◆ **Instructions to follow**
From the line with "When the reaction O-[C3H9Si]*" through the line with "We ran r²SCAN+rVV10//rev-vdW-DF2 on the reaction SiHCl*", inclusive, return each line of the data below exactly and leave the rest out.

◆ **Data under study**
When the reaction Hf(MeCp)2Me(OMe) → Hf(MeCp)2(OMe)* + Me* (Hf(MeCp)2Me(OMe) = methoxo(methyl)bis(methylcyclopentadienyl)hafnium) on clean (110) surface of molybdenum (1.12 nm² cell) is calculated with rev-vdW-DF2//r²SCAN+rVV10 (remark: not checked against measurements), the reaction energy (from the separated reactants to the adsorbed products, with the surface annealed) is -3.03 eV.
When the reaction CoCl2* + Al* → AlCl* + CoCl* on Co(0001) is calculated with r²SCAN+rVV10//rev-vdW-DF2 (remark: this method puts whole depositions too far uphill), the reaction energy (each species adsorbed separately) is -0.74 eV.
We ran RPBE//rev-vdW-DF2 on the N-transfer step from adsorbed NHN to the Ru(10-15) surface, NHN* → NH* + N* (remark: not checked against measurements) and found that its reaction energy (each species adsorbed separately) is -1.35 eV.
When the reaction CH2CH* → C2H2* + H* on N-terminated ε-TaN(10-11) is calculated with RPBE//rev-vdW-DF2 (remark: not checked against measurements), the reaction energy (each species adsorbed separately) is -0.94 eV.
When the reaction Si-CH3 + HBr → Si-Br + CH4 of one molecule with one Si-CH3 bond in methyl-terminated OSG (SiCOH) with Me/Si ≈ 0.67 (Si27C18O45H54 cell) (at one 1.84 Å bond picked as typical, with the attacked Si bonded to 3 O and 1 C, and the leaving C to 3 H and 1 Si at angles of 110°, 112° and 112° to the bond) is calculated with PBE0-D3(BJ) on r²SCAN+rVV10 geometries (remark: the same calculation in r2SCAN+rVV10 missed its lab check on reaction energies; the glass is a bond-switching model), the reaction energy (from the free gas and the empty glass, with the by-product removed to the gas, negative if favourable) is -1.00 eV.
When the reaction [C6H6N]* + HfCl4 → Cl* + [C6H6N]HfCl3 at a full inhibitor layer of aniline (bound by aniline + OH* → C6H6N* + H2O; 4.2 per nm²) on Cu2O(100) with 5.6×10¹⁴ cm⁻² bridging OH (copper native oxide model) (1.43 nm² cell) is calculated with optB88-vdW//r²SCAN+rVV10 (remark: not checked against measurements), the reaction energy (from the separated reactants to the separated products) is 0.59 eV.
When the reaction Mg-O + H2O → Mg-OH + H-O of one molecule with one Mg-O bond in MgAl2O4 in the amorphous state (mean over 3 typical bonds) is calculated with r²SCAN+rVV10 (remark: this method missed its lab check on reaction energies; a learned potential made the glass; the search is unsure in glasses with a metal; at some sites the attacked bond doesn't fully break), the reaction energy (from the free gas and the empty glass, negative if favourable) is 0.53 eV.
We ran optB88-vdW//r²SCAN+rVV10 on the reaction O-H* + BuCN → O-(BuCN·H)* (BuCN = pentanenitrile) on OH-terminated amorphous Al2O3 (7.2 OH nm⁻²) (1.11 nm² cell) (remark: not checked against measurements; one patch of a glass that a learned potential made; the slab has a lower form) and found that its reaction energy (from the separated reactants to the adsorbed products) is -0.76 eV.
We ran r²SCAN+rVV10//rev-vdW-DF2 on AlH3Br(ads) → AlH2Br(ads) + H(ads) on Al-terminated Al3Ti(110) (remark: this method puts whole depositions too far uphill) and found that its reaction energy (each species adsorbed separately) is -0.11 eV.
We ran r²SCAN+rVV10//rev-vdW-DF2 on *Ta(C2H4)F4 → *TaF4 + *C2H4 on the Al-terminated (110) facet of Al3Ta (remark: this method puts whole depositions too far uphill) and found that its reaction energy (each species adsorbed separately) is 0.67 eV.
We ran rev-vdW-DF2 on H loss from adsorbed CH3CH to give CH2CH* and H* on β-Mo2N(001) with Mo/N termination (remark: not checked against measurements) and found that its reaction energy (each species adsorbed separately) is -0.25 eV.
When the reaction Ru(CH3C(O)CC(CH3)O)(acac)(CO)2* → Ru(acac)(CO)2* + CH3C(O)CC(CH3)O* on Al-terminated RuAl(100) (acac: acetylacetonate) is calculated with rev-vdW-DF2 (remark: this method puts whole depositions too far uphill; a bond is so stretched that an adsorbate may be little more than its pieces), the reaction energy (each species adsorbed separately) is -1.30 eV.
We ran optB88-vdW//r²SCAN+rVV10 on the reaction [S]* + HfCl4 → Cl* + [S]HfCl3* at a full inhibitor layer of 1,2-ethanedithiol (bound by ethanedithiol → C2H4* + 2 S* + H2; 2.0 per nm²) on clean (110) surface of tungsten (1.48 nm² cell) (remark: not checked against measurements) and found that its reaction energy (from the separated reactants to the adsorbed products) is -0.89 eV and its reaction energy (from the separated reactants to the separated products) is 3.10 eV.
When H scission step SiHOC(CH3)(CHC(CH3)(O))* → SiOC(CH3)(CHC(CH3)(O))* + H* on the (111) facet of Rh is calculated with rev-vdW-DF2 (remark: not checked against measurements), the reaction energy (each species adsorbed separately) is -0.11 eV.
When the reaction Si-CH3 + NH3 → Si-NH2 + CH4 of one molecule with one Si-CH3 bond in organosilica glass (SiCOH) with equimolar CH3 and Si (model composition Si22C22O33H66) (at one 1.84 Å bond picked for a low transition state, with the attacked Si bonded to 3 O and 1 C, and the leaving C to 3 H and 1 Si at angles of 110°, 111° and 113° to the bond) is calculated with rev-vdW-DF2 on r²SCAN+rVV10 geometries (remark: the same calculation in r2SCAN+rVV10 missed its lab check on reaction energies; the glass is a bond-switching model), the reaction energy (from the free gas and the empty glass, with the by-product removed to the gas, negative if favourable) is -0.64 eV.
When the reaction CH3NC(CH3)(O)NCH3* → CH3NC(CH3)O* + CH3N* on Ir(111) is calculated with r²SCAN+rVV10//rev-vdW-DF2 (remark: not checked against measurements), the reaction energy (each species adsorbed separately) is -1.84 eV.
When SiI(ads) → I(ads) + Si(ads) on δ-Ni2Si(100) (Ni-terminated, cell axes b < a < c) is calculated with rev-vdW-DF2 (remark: not checked against measurements; a bond is so stretched that an adsorbate may be little more than its pieces; the surface itself rearranges), the reaction energy (each species adsorbed separately) is -0.52 eV.
When the reaction Ta(NMe2)5 → C10H29N5Ta* + H* (by C-H scission; Ta(NMe2)5 = pentakis(dimethylamido)tantalum) at a full inhibitor layer of acetylacetone (enol) (bound by Hacac → C5H7O2* + ½ H2; 2.7 per nm²) on clean (111) surface of copper (1.48 nm² cell) is calculated with r²SCAN+rVV10 (remark: not checked against measurements; a product has no bond to the surface, and might desorb; the inhibitors move aside, over an unknown barrier), the reaction energy (from the separated reactants to the adsorbed products) is 0.17 eV.
When the reaction CH2CCH2* → CH2CCH* + H* on Al/Rh-terminated RhAl(110) is calculated with rev-vdW-DF2 (remark: not checked against measurements), the reaction energy (each species adsorbed separately) is -0.29 eV.
When *Al(N(CH3)2)3 + *CuI → *Al(N(CH3)2)3I + *Cu over θ-CuAl2(001) (Al-terminated) is calculated with RPBE//rev-vdW-DF2 (remark: this method puts whole depositions too far uphill; the surface itself rearranges), the reaction energy (each species adsorbed separately) is 0.56 eV.
When the reaction TaCp(CO)* → Ta(Cp)* + CO* on Si-terminated TaSi2(10-12) is calculated with RPBE//rev-vdW-DF2 (remark: this method puts whole depositions too far uphill; the surface itself rearranges), the reaction energy (each species adsorbed separately) is -0.78 eV.
We ran r²SCAN+rVV10 on the reaction [C5H6N]* + Ru(tmm)(CO)3 → [C5H6N]Ru(tmm)(CO)2* + CO (Ru(tmm)(CO)3 = tricarbonyl(trimethylenemethane)ruthenium) at a full inhibitor layer of pyridine (bound by pyridine + H* → C5H6N*; 1.4 per nm²), less one molecule per cell, on amorphous TiO2 with 4.1 OH per nm² (1.46 nm² cell) (remark: not checked against measurements; a product has no bond to the surface, and might desorb; one patch of a glass that a learned potential made) and found that its reaction energy (from the separated reactants to the adsorbed products) is 1.16 eV and its reaction energy (from the separated reactants to the separated products) is 1.43 eV.
We ran r²SCAN+rVV10 on the reaction NH2* + MeSO3H → O3SMe* + NH3 (MeSO3H = methanesulfonic acid) on amorphous Si3N4 with 4.3 NH2 and 4.3 NH per nm² (1.16 nm² cell) (remark: not checked against measurements; its edge-sharing tetrahedra may be unusually reactive; one patch of a glass that a learned potential made; the slab has a lower form) and found that its reaction energy (from the separated reactants to the adsorbed products) is -1.37 eV, its reaction energy (from the separated reactants to the separated products) is -1.02 eV and its desorption energy of the gaseous product is 0.35 eV.
We ran r²SCAN+rVV10//rev-vdW-DF2 on the reaction CoCp(CO)* → Co(CO)* + (Cp)* on Co/Si-terminated CoSi(100) (remark: this method puts whole depositions too far uphill; the energy of spin polarization is rev-vdW-DF2's; the slab's lower magnetic state isn't used) and found that its reaction energy (each species adsorbed separately) is 1.12 eV.
When the dissociation of SiHN(C(CH3)(NCH3))(CH3)* into Me-amd* and SiH* on the Si-terminated IrSi(011) surface (axes b < a < c) (Me-amd: N,N'-dimethylacetamidinate) is calculated with optB88-vdW//rev-vdW-DF2 (remark: not checked against measurements), the reaction energy (each species adsorbed separately) is 0.44 eV.
We ran RPBE//rev-vdW-DF2 on Al(CH3)2Cl* → Al(CH3)Cl* + CH3* on Ni(111) (remark: this method puts whole depositions too far uphill; a bond is so stretched that an adsorbate may be little more than its pieces; a pose with a barely broken bond is lower) and found that its reaction energy (each species adsorbed separately) is -0.50 eV.
When the reaction C2H4(g) → C2H4* (addition to dangling bonds; one C atom bonds to each site) at two top atoms that surface each other across a trough (bare Si and bare C) on otherwise H-covered 4H-SiC(11-20) (1.07 nm² cell) is calculated with r²SCAN+rVV10 (remark: not checked against measurements), the reaction energy (from the separated reactants to the product) is -3.69 eV.
When the reaction O-[C3H9Si]* + Hf(NEtMe)4 → O-Hf(NEtMe)3* + [C3H9Si]NEtMe (Hf(NEtMe)4 = tetrakis(ethylmethylamido)hafnium) at a full inhibitor layer of (dimethylamino)trimethylsilane (bound by SiMe3(NMe2) + H* → SiC3H9* + C2H7N; 2.8 per nm²) on OH-terminated amorphous SiO2 (4.1 OH nm⁻²) (1.45 nm² cell) is calculated with rev-vdW-DF2//r²SCAN+rVV10 (remark: not checked against measurements; one patch of a glass that a learned potential made; the slab has a lower form), the reaction energy (from the separated reactants to the adsorbed products) is -0.05 eV and the reaction energy (from the separated reactants to the separated products) is -0.18 eV.
We ran r²SCAN+rVV10//rev-vdW-DF2 on the reaction SiHCl* → SiH* + Cl* on Si-terminated ZrSi2(021) (axes c < a < b) (remark: not checked against measurements) and found that its reaction energy (each species adsorbed separately) is -0.87 eV.
We ran r²SCAN+rVV10//rev-vdW-DF2 on Al(CH3CH(CH2)CH3)2F* → Al(CH3CH(CH2)CH3)F* + CH3CH(CH2)CH3* on the Al/Co-terminated CoAl(110) surface (remark: this method puts whole depositions too far uphill; the slab's lower magnetic state isn't used) and found that its reaction energy (each species adsorbed separately) is -0.41 eV.
When the reaction SiH2N(C(CH3)(NCH3))(CH3)* → SiHN(C(CH3)(NCH3))(CH3)* + H* on Ni/Si-terminated NiSi(111) is calculated with rev-vdW-DF2 (remark: not checked against measurements; the surface itself rearranges), the reaction energy (each species adsorbed separately) is -0.27 eV.
We ran optB88-vdW//rev-vdW-DF2 on HCHO(ads) → HCO(ads) + H(ads) on tetragonal MoSi2(110) (Mo/Si termination) (remark: not checked against measurements) and found that its reaction energy (each species adsorbed separately) is 0.02 eV.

◆ **Task answer**
When the reaction O-[C3H9Si]* + Hf(NEtMe)4 → O-Hf(NEtMe)3* + [C3H9Si]NEtMe (Hf(NEtMe)4 = tetrakis(ethylmethylamido)hafnium) at a full inhibitor layer of (dimethylamino)trimethylsilane (bound by SiMe3(NMe2) + H* → SiC3H9* + C2H7N; 2.8 per nm²) on OH-terminated amorphous SiO2 (4.1 OH nm⁻²) (1.45 nm² cell) is calculated with rev-vdW-DF2//r²SCAN+rVV10 (remark: not checked against measurements; one patch of a glass that a learned potential made; the slab has a lower form), the reaction energy (from the separated reactants to the adsorbed products) is -0.05 eV and the reaction energy (from the separated reactants to the separated products) is -0.18 eV.
We ran r²SCAN+rVV10//rev-vdW-DF2 on the reaction SiHCl* → SiH* + Cl* on Si-terminated ZrSi2(021) (axes c < a < b) (remark: not checked against measurements) and found that its reaction energy (each species adsorbed separately) is -0.87 eV.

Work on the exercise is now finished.